Directions: Lines from the top of the entries down to the line with "Within r2SCAN, Ge5" must be set down exactly as they stand, with both ends retained.

Records shown:
Within r2SCAN, Ti1 V1 W1 (space group No. 2) is found to have an avg. Bader vol. (Ti) of 14.1 Å3, an avg. Bader vol. (V) of 12.4 Å3 and an avg. Bader vol. (W) of 19.5 Å3.

Within r2SCAN, Ge5 Pd3 Y2 (space group No. 72) is found to have an avg. Bader vol. (Y) of 16.2 Å3, an avg. Bader vol. (Pd) of 20.0 Å3 and an avg. Bader vol. (Ge) of 18.5 Å3.

Within r2SCAN, In2 Ir1 La3 Mg3 (space group No. 189) is found to have an avg. Bader vol. (La) of 26.3 Å3, an avg. Bader vol. (Mg) of 9.4 Å3, an avg. Bader vol. (Ir) of 46.2 Å3 and an avg. Bader vol. (In) of 44.6 Å3.

CoFeAlSe4 (space group P4122) was studied in r2SCAN, where its avg. Bader vol. (Co) equals 10.5 Å3, its avg. Bader vol. (Fe) equals 14.6 Å3, its avg. Bader vol. (Al) equals 5.5 Å3 and its avg. Bader vol. (Se) equals 26.7 Å3.

As1 La1 Se1 (space group No. 11) was studied in r²SCAN+rVV10, where its avg. Bader vol. (La) equals 20.9 Å3, its avg. Bader vol. (As) equals 25.6 Å3 and its avg. Bader vol. (Se) equals 29.9 Å3.

Within r2SCAN, Ca1 Ge1 O8 P2 (space group No. 15) is found to have an avg. Bader vol. (Ca) of 12.4 Å3, an avg. Bader vol. (Ge) of 5.8 Å3, an avg. Bader vol. (P) of 2.8 Å3 and an avg. Bader vol. (O) of 14.3 Å3.

Ag2 Ba1 Ge1 S1 Te3 (space group No. 1) was studied in r²SCAN+rVV10, where its avg. Bader vol. (Ag) equals 22.6 Å3, its avg. Bader vol. (Ba) equals 28.9 Å3, its avg. Bader vol. (Ge) equals 17.4 Å3, its avg. Bader vol. (Te) equals 39.5 Å3 and its avg. Bader vol. (S) equals 28.3 Å3.

Within r2SCAN, C1 Na2 O7 Si1 Sn1 (space group No. 11) is found to have an avg. Bader vol. (Na) of 8.8 Å3, an avg. Bader vol. (Sn) of 10.2 Å3, an avg. Bader vol. (Si) of 2.8 Å3, an avg. Bader vol. (C) of 3.5 Å3 and an avg. Bader vol. (O) of 16.9 Å3.

Within r²SCAN+rVV10, C18H13BrN2O (space group No. 2) is found to have an avg. Bader vol. (C) of 10.3 Å3, an avg. Bader vol. (H) of 6.0 Å3, an avg. Bader vol. (O) of 13.5 Å3, an avg. Bader vol. (N) of 19.4 Å3 and an avg. Bader vol. (Br) of 37.2 Å3.

Ba3 Pd4 Sn4 (space group No. 71) was studied in r2SCAN, where its avg. Bader vol. (Ba) equals 27.7 Å3, its avg. Bader vol. (Pd) equals 27.1 Å3 and its avg. Bader vol. (Sn) equals 28.0 Å3.

Within r2SCAN, Ni1 Rh3 Zn4 (space group No. 123) is found to have an avg. Bader vol. (Ni) of 12.2 Å3, an avg. Bader vol. (Rh) of 16.1 Å3 and an avg. Bader vol. (Zn) of 10.6 Å3.

Within r2SCAN, Zr4RuBi2 (space group I4/mcm) is found to have an avg. Bader vol. (Zr) of 17.4 Å3, an avg. Bader vol. (Ru) of 23.5 Å3 and an avg. Bader vol. (Bi) of 38.2 Å3.

Cs2CaU2O7 (space group I4/mmm) was studied in r²SCAN+U, where its avg. Bader vol. (Cs) equals 34.3 Å3, its avg. Bader vol. (Ca) equals 14.0 Å3, its avg. Bader vol. (U) equals 15.3 Å3 and its avg. Bader vol. (O) equals 15.7 Å3.

Ba1 Nd2 Ni1 O5 (space group No. 71) was studied in r²SCAN+U, where its avg. Bader vol. (Ba) equals 24.0 Å3, its avg. Bader vol. (Nd) equals 16.3 Å3, its avg. Bader vol. (Ni) equals 8.8 Å3 and its avg. Bader vol. (O) equals 13.7 Å3.

Within r²SCAN+rVV10, Ge2 Sn1 Te3 (space group No. 164) is found to have an avg. Bader vol. (Sn) of 24.9 Å3, an avg. Bader vol. (Ge) of 20.4 Å3 and an avg. Bader vol. (Te) of 33.8 Å3.

Ag2 Be1 Ge1 S4 (space group No. 82) was studied in r2SCAN, where its avg. Bader vol. (Ag) equals 20.9 Å3, its avg. Bader vol. (Be) equals 2.0 Å3, its avg. Bader vol. (Ge) equals 12.8 Å3 and its avg. Bader vol. (S) equals 25.3 Å3.

Within r²SCAN+rVV10, C4H10O6Zn (space group No. 15) is found to have an avg. Bader vol. (Zn) of 9.7 Å3, an avg. Bader vol. (H) of 4.4 Å3, an avg. Bader vol. (C) of 8.1 Å3 and an avg. Bader vol. (O) of 16.5 Å3.

Br4 Hg2 Np1 (space group No. 2) was studied in r²SCAN+U, where its avg. Bader vol. (Hg) equals 32.3 Å3, its avg. Bader vol. (Np) equals 22.1 Å3 and its avg. Bader vol. (Br) equals 37.2 Å3.

Bi3 Ca1 La2 (space group No. 71) was studied in r²SCAN+rVV10, where its avg. Bader vol. (Ca) equals 16.0 Å3, its avg. Bader vol. (La) equals 25.1 Å3 and its avg. Bader vol. (Bi) equals 49.4 Å3.

FeS (space group Cmme) was studied in r²SCAN+rVV10, where its avg. Bader vol. (Fe) equals 11.8 Å3 and its avg. Bader vol. (S) equals 24.9 Å3.

Ag2 Al1 Ga6 (space group No. 146) was studied in r2SCAN, where its avg. Bader vol. (Ag) equals 20.2 Å3, its avg. Bader vol. (Ga) equals 18.1 Å3 and its avg. Bader vol. (Al) equals 13.2 Å3.

Within r²SCAN+rVV10, UZrSe4 (space group C2/m) is found to have an avg. Bader vol. (U) of 20.4 Å3, an avg. Bader vol. (Zr) of 13.7 Å3 and an avg. Bader vol. (Se) of 34.2 Å3.

Within r2SCAN, In3 Sc1 Zr12 (space group No. 123) is found to have an avg. Bader vol. (Sc) of 13.3 Å3, an avg. Bader vol. (Zr) of 21.9 Å3 and an avg. Bader vol. (In) of 28.8 Å3.

Cu1 Sb3 Sn2 (space group No. 9) was studied in r²SCAN+rVV10, where its avg. Bader vol. (Cu) equals 18.5 Å3, its avg. Bader vol. (Sn) equals 30.8 Å3 and its avg. Bader vol. (Sb) equals 35.8 Å3.

Within r2SCAN, Ru1 S6 V3 (space group No. 182) is found to have an avg. Bader vol. (Ru) of 13.7 Å3, an avg. Bader vol. (V) of 9.2 Å3 and an avg. Bader vol. (S) of 19.5 Å3.

Within r²SCAN+rVV10, C6H14O6 (space group P21) is found to have an avg. Bader vol. (C) of 6.4 Å3, an avg. Bader vol. (H) of 4.3 Å3 and an avg. Bader vol. (O) of 15.1 Å3.

Within r²SCAN+rVV10, Bi1 Cs1 Sn1 Te3 (space group No. 11) is found to have an avg. Bader vol. (Cs) of 39.9 Å3, an avg. Bader vol. (Bi) of 26.0 Å3, an avg. Bader vol. (Sn) of 27.6 Å3 and an avg. Bader vol. (Te) of 47.4 Å3.

As1 Au1 Te2 (space group No. 123) was studied in r²SCAN+rVV10, where its avg. Bader vol. (Au) equals 22.9 Å3, its avg. Bader vol. (As) equals 21.4 Å3 and its avg. Bader vol. (Te) equals 26.2 Å3.

Within r2SCAN, Al1 Be2 Li1 Se4 (space group No. 121) is found to have an avg. Bader vol. (Li) of 3.4 Å3, an avg. Bader vol. (Be) of 2.5 Å3, an avg. Bader vol. (Al) of 6.2 Å3 and an avg. Bader vol. (Se) of 35.9 Å3.

Bi1 Cl6 Cu1 K1 (space group No. 5) was studied in r²SCAN+U+rVV10, where its avg. Bader vol. (K) equals 21.8 Å3, its avg. Bader vol. (Bi) equals 20.6 Å3, its avg. Bader vol. (Cu) equals 10.9 Å3 and its avg. Bader vol. (Cl) equals 33.0 Å3.

YMg14Zr (space group P-6m2) was studied in r2SCAN, where its avg. Bader vol. (Y) equals 24.5 Å3, its avg. Bader vol. (Mg) equals 16.7 Å3 and its avg. Bader vol. (Zr) equals 84.1 Å3.

Cr1 O4 Zn1 (space group No. 12) was studied in r2SCAN, where its avg. Bader vol. (Zn) equals 8.7 Å3, its avg. Bader vol. (Cr) equals 7.2 Å3 and its avg. Bader vol. (O) equals 14.4 Å3.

Output of the exercise:
Within r2SCAN, Ti1 V1 W1 (space group No. 2) is found to have an avg. Bader vol. (Ti) of 14.1 Å3, an avg. Bader vol. (V) of 12.4 Å3 and an avg. Bader vol. (W) of 19.5 Å3.

Within r2SCAN, Ge5 Pd3 Y2 (space group No. 72) is found to have an avg. Bader vol. (Y) of 16.2 Å3, an avg. Bader vol. (Pd) of 20.0 Å3 and an avg. Bader vol. (Ge) of 18.5 Å3.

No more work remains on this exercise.